• **GOAL OF THE EXERCISE**: Below are some records; quote exactly the lines from the one that contains "It has 1 electron" through the one that contains "0.14 | −0.01 |", inclusive, and no others.

• **PROVIDED RECORDS**:
· · · · · · ·

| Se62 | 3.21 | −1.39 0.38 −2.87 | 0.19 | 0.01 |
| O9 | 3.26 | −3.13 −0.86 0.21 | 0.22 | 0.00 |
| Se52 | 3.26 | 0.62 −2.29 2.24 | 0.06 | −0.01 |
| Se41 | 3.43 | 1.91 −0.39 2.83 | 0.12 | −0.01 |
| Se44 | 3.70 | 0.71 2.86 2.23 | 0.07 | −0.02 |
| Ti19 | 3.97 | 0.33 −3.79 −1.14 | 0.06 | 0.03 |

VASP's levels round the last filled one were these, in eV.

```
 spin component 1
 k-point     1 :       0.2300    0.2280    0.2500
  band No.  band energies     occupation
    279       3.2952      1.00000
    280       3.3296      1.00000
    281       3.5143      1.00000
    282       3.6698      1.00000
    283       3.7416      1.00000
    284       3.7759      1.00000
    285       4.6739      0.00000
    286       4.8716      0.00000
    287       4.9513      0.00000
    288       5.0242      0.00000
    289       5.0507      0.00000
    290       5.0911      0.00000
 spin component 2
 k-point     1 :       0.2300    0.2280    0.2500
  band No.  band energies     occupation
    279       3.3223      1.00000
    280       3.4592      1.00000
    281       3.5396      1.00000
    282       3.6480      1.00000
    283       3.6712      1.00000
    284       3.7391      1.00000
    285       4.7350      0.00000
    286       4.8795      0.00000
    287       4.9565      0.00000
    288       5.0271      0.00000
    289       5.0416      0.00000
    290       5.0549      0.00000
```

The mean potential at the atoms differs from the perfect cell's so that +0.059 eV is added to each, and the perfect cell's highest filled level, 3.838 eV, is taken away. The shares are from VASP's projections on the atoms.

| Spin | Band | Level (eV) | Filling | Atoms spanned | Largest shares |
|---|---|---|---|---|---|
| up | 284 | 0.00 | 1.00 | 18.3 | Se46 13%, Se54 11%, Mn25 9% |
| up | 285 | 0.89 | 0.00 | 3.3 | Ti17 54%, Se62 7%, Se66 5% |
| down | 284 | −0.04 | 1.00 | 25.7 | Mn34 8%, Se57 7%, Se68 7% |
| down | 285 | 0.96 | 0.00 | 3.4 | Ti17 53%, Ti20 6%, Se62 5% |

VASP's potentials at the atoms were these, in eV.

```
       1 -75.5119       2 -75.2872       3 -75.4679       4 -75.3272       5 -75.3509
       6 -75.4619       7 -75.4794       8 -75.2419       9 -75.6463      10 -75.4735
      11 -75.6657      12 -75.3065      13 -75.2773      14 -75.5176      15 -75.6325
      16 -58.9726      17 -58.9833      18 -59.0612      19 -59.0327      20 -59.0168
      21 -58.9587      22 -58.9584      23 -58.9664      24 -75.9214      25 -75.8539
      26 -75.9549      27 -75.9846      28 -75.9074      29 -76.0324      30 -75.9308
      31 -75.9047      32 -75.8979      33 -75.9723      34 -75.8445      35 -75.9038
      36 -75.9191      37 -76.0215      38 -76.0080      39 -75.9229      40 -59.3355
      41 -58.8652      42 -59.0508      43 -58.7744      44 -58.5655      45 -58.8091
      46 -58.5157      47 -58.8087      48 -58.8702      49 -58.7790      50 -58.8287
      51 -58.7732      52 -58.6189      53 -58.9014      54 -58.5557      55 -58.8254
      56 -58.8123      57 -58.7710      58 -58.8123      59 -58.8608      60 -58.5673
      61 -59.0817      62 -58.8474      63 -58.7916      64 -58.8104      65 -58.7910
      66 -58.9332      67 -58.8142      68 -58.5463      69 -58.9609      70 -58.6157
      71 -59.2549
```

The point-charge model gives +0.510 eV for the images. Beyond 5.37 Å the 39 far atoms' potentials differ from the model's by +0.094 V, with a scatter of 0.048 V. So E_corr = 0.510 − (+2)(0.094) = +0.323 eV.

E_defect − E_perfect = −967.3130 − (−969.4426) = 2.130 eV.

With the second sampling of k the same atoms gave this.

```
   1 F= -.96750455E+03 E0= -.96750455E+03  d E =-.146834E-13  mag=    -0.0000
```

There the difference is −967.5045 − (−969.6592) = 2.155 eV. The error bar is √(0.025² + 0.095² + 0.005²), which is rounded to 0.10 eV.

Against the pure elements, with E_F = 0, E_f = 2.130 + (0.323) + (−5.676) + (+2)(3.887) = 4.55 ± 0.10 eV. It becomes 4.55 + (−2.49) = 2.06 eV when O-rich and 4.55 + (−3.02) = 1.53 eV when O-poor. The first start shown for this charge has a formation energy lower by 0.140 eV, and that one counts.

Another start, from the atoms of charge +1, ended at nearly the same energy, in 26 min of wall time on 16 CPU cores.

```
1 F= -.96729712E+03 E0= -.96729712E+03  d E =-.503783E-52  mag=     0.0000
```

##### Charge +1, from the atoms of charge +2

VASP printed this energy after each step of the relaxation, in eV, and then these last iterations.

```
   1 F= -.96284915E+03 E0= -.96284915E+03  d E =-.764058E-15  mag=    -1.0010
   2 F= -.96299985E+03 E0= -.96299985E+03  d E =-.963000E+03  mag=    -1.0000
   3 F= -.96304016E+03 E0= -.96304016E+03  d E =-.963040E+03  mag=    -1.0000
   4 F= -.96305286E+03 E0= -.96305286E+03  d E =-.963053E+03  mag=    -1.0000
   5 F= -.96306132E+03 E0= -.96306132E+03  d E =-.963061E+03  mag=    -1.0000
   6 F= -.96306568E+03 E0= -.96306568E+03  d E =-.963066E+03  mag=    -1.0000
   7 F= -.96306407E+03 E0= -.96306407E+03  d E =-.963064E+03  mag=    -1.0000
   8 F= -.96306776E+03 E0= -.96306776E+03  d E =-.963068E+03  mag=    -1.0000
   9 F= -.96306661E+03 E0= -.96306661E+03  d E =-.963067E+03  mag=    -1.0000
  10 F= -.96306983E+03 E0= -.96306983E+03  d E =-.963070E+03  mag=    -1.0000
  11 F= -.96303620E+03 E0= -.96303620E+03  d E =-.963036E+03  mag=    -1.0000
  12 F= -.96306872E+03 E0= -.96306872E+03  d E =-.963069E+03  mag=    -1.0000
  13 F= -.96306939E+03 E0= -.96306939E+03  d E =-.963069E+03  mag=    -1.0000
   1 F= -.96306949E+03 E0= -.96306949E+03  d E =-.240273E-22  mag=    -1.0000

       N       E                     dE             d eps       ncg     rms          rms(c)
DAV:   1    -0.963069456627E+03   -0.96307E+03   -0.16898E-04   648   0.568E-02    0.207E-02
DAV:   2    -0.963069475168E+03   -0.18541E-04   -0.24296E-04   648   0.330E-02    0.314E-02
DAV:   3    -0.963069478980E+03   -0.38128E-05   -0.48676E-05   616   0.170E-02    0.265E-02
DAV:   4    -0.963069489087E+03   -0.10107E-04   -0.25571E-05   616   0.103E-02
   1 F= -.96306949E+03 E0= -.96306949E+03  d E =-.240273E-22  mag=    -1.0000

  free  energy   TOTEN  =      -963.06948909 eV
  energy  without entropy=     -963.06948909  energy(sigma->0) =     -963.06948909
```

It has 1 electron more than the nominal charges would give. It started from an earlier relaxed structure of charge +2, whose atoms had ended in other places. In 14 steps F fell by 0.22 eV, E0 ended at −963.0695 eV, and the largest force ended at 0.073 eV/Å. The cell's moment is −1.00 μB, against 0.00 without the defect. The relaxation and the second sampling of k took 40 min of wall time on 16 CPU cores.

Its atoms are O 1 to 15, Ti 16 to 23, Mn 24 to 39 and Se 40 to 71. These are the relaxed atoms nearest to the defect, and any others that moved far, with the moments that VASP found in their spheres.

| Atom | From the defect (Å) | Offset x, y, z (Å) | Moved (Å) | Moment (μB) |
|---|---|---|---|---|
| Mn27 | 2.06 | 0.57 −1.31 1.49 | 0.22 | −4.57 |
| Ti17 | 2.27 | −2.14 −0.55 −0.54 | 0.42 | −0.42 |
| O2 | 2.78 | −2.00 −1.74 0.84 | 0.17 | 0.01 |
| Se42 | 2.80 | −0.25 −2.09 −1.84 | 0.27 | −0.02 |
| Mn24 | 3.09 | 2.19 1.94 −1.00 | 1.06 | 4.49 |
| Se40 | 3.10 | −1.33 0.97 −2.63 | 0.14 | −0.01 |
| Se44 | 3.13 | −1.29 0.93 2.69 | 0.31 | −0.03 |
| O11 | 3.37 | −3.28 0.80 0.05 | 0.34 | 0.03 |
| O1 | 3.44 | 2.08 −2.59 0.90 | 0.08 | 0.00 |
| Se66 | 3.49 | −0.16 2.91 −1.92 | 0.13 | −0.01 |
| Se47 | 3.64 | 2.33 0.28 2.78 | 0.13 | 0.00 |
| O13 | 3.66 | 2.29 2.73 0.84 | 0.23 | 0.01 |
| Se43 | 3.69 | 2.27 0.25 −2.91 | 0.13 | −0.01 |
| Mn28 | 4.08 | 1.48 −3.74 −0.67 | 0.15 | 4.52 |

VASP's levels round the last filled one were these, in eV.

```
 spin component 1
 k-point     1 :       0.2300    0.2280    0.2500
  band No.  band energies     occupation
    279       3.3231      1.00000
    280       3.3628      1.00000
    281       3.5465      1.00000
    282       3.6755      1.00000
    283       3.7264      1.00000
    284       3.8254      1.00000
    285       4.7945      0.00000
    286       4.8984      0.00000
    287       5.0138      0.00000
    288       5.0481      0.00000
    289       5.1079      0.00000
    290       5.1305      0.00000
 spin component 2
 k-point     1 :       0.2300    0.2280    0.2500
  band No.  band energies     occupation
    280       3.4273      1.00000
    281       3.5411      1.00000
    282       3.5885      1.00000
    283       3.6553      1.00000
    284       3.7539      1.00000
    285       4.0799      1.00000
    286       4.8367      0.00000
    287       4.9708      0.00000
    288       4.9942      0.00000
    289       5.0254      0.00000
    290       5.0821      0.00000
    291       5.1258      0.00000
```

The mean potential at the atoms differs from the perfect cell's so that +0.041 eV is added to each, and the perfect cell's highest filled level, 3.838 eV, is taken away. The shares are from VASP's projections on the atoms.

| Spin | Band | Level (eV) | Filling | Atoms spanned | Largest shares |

· · · · · · ·

• **SOLUTION TO THE EXERCISE**:
It has 1 electron more than the nominal charges would give. It started from an earlier relaxed structure of charge +2, whose atoms had ended in other places. In 14 steps F fell by 0.22 eV, E0 ended at −963.0695 eV, and the largest force ended at 0.073 eV/Å. The cell's moment is −1.00 μB, against 0.00 without the defect. The relaxation and the second sampling of k took 40 min of wall time on 16 CPU cores.

Its atoms are O 1 to 15, Ti 16 to 23, Mn 24 to 39 and Se 40 to 71. These are the relaxed atoms nearest to the defect, and any others that moved far, with the moments that VASP found in their spheres.

| Atom | From the defect (Å) | Offset x, y, z (Å) | Moved (Å) | Moment (μB) |
|---|---|---|---|---|
| Mn27 | 2.06 | 0.57 −1.31 1.49 | 0.22 | −4.57 |
| Ti17 | 2.27 | −2.14 −0.55 −0.54 | 0.42 | −0.42 |
| O2 | 2.78 | −2.00 −1.74 0.84 | 0.17 | 0.01 |
| Se42 | 2.80 | −0.25 −2.09 −1.84 | 0.27 | −0.02 |
| Mn24 | 3.09 | 2.19 1.94 −1.00 | 1.06 | 4.49 |
| Se40 | 3.10 | −1.33 0.97 −2.63 | 0.14 | −0.01 |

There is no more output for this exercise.